## TASK DETAILS
Report the tally of lines featuring the word "directionally" in the entries below, without anything else.

(Beginning of PROVIDED INFORMATION)

Compound, Space group, Case, Theory, Remark, Result
AlB₃N₃P, #25, -, PBE+D3(BJ), -, "lowest optical phonon frequency at Γ (imaginary shown as negative) 53.39 cm^-1; orientationally averaged electronic relative permittivity εr,∞ 6.715; directionally averaged long-wavelength refractive index 2.591"
YbSi, #63, +1.6% uniaxial strain along [100], r²SCAN, -, lowest optical phonon frequency at Γ (imaginary shown as negative) 83.08 cm^-1
ordered Si₀.₅Ge₀.₂₅Sn₀.₂₅, #115, -, GFN1-xTB (tight binding), -, lowest optical phonon frequency at Γ (imaginary shown as negative) 40.32 cm^-1
Ca₃GeO, #221, on the lattice of Ca3PbO, PBEsol, doubtful, lowest optical phonon frequency at Γ (imaginary shown as negative) 78.75 cm^-1
CaPb₃I₈, -, 2D sheet, PET-MAD-S 1.6 (machine-learned potential), -, lowest optical phonon frequency at Γ (imaginary shown as negative) 26.27 cm^-1
GeSi₂, #119, "+1% biaxial strain in the (001) plane, other dimensions held", PBEsol, -, lowest optical phonon frequency at Γ (imaginary shown as negative) 94.90 cm^-1
NaLi₂Bi₃S₆, #12, -, r²SCAN, -, "lowest optical phonon frequency at Γ (imaginary shown as negative) 15.30 cm^-1; orientationally averaged electronic relative permittivity εr,∞ 8.257; directionally averaged long-wavelength refractive index 2.874"
Sc3FeBC3, Cm, -, SevenNet-0 (machine-learned potential), -, lowest optical phonon frequency at Γ (imaginary shown as negative) 150.6 cm^-1
K₂PtC₂, #164, "+3% uniaxial strain along [11-20], other dimensions held", PBE, -, lowest optical phonon frequency at Γ (imaginary shown as negative) 48.63 cm^-1
GeZrO4, Pc, -, MACE-MPA-0 (machine-learned potential), -, lowest optical phonon frequency at Γ (imaginary shown as negative) 89.05 cm^-1
HfO₂, #137, -, vdW-DF-cx, -, lowest optical phonon frequency at Γ (imaginary shown as negative) 86.67 cm^-1
Ca2OsH6, Fm-3m, -, PBE, -, lowest optical phonon frequency at Γ (imaginary shown as negative) 163.6 cm^-1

Computed values

non-crystalline Al2O3 on (001)-oriented In2O3 in the bixbyite structure, O atom (bonded to 2 Al at 1.77 to 1.79 Å and 2 In at 2.23 to 2.46 Å; 4.4 Å from the defect's centre; at the interface) at an O vacancy (charge +2; 1.2 Å into the amorphous Al2O3 from the interface) in a stack / PBEsol ΔSCF on HSE06 geometries (remark: atoms' shifts narrowly missed their lab check; one small model of the interface) / final-state (screening) part of the O 1s shift (relative to the mean line inside the bixbyite In2O3 without the defect): 0.91 eV
a-Al2O3/a-SiO2 stack, O atom (bonded to 4 Al at 1.75 to 2.28 Å; 2.1 Å from the defect's centre; 5.5 Å into the amorphous Al2O3 from the interface) at an O vacancy (charge +2; 4.4 Å into the amorphous Al2O3 from the interface) in a stack / PBEsol ΔSCF on HSE06 geometries (remark: atoms' shifts narrowly missed their lab check; one small model of the interface; includes a wider rearrangement of the stack) / final-state (screening) contribution to the O 1s binding energy shift relative to the same atom in the defect-free structure: -0.40 eV
ZnO(0001) (wurtzite, hydroxylated, 5.6 bridging OH/nm²), O atom (bonded to Mo) of intact adsorbed MoO2Cl2, coverage 0.92 × 10¹⁴ cm⁻² / r2SCAN ΔSCF on r2SCAN+rVV10 geometries (remark: its lab check passed, but had no case like this; the slab has an unscreened polarization field; partly dissociated, with a bond stretched by over 18%; a bond of the surface opens; less sure, as electrons probably drifted into a level that the hole pulls down) / screening component of the substrate-referenced oxygen 1s binding-energy shift: -0.06 eV
a-ZrO2/a-Al2O3 stack, O atom (bonded to 4 Al at 1.80 to 2.04 Å; 4.4 Å from the defect's centre; 4.1 Å into the amorphous Al2O3 from the interface) at an O vacancy (charge +2; 3.1 Å into the amorphous Al2O3 from the interface) in a stack / PBEsol ΔSCF on HSE06 geometries (remark: atoms' shifts narrowly missed their lab check; one small model of the interface; includes a wider rearrangement of the stack; atoms move off their sites; the defect has rebonded away from its first site; includes this model's interface dipole) / final-state contribution to the O 1s core-level shift relative to the mean line inside defect-free amorphous ZrO2: 1.10 eV
a-Al2O3/a-InGaZnO4 stack, O atom (bonded to 1 H at 0.99 Å, 1 Ga at 1.88 Å and 1 In at 2.23 Å; bonded to the added H; 3.8 Å into the amorphous InGaZnO4 from the interface) at interstitial H (charge +1; 4.7 Å into the amorphous InGaZnO4 from the interface) in a stack / PBEsol ΔSCF on HSE06 geometries (remark: atoms' shifts narrowly missed their lab check; one small model of the interface; includes a wider rearrangement of the stack) / final-state contribution to the O 1s core-level shift relative to the mean line inside defect-free amorphous InGaZnO4: 0.86 eV
alpha-quartz silicon(IV) oxide, complex of sulfur on the oxygen site and the silicon vacancy, charge +2, atom: O with 1 S at 1.57 Å and 1 Si at 1.71 Å, 1.5 Å from the defect / r2SCAN ΔSCF (remark: such values missed their lab check) / final-state relaxation contribution to the O 1s BE shift from the perfect-lattice value: -0.47 eV
HfO2/SiO2 on Si(001), O atom (bonded to 2 Si at 1.63 to 1.64 Å with an angle of 136°; 2.5 Å from the defect's centre; 0.6 Å into the amorphous SiO2 from the Si/SiO2 interface at the channel's upper face) at interstitial H (charge +1; 1.3 Å into the amorphous SiO2 from the Si/SiO2 interface at the channel's upper face) in a stack / PBEsol ΔSCF on HSE06 geometries (remark: atoms' shifts narrowly missed their lab check; one small model of the interface) / final-state (screening) part of the O 1s shift (relative to the mean line inside the amorphous SiO2 on the channel's upper face without the defect): -0.80 eV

(End of PROVIDED INFORMATION)

## ANSWER FOR THE TASK
2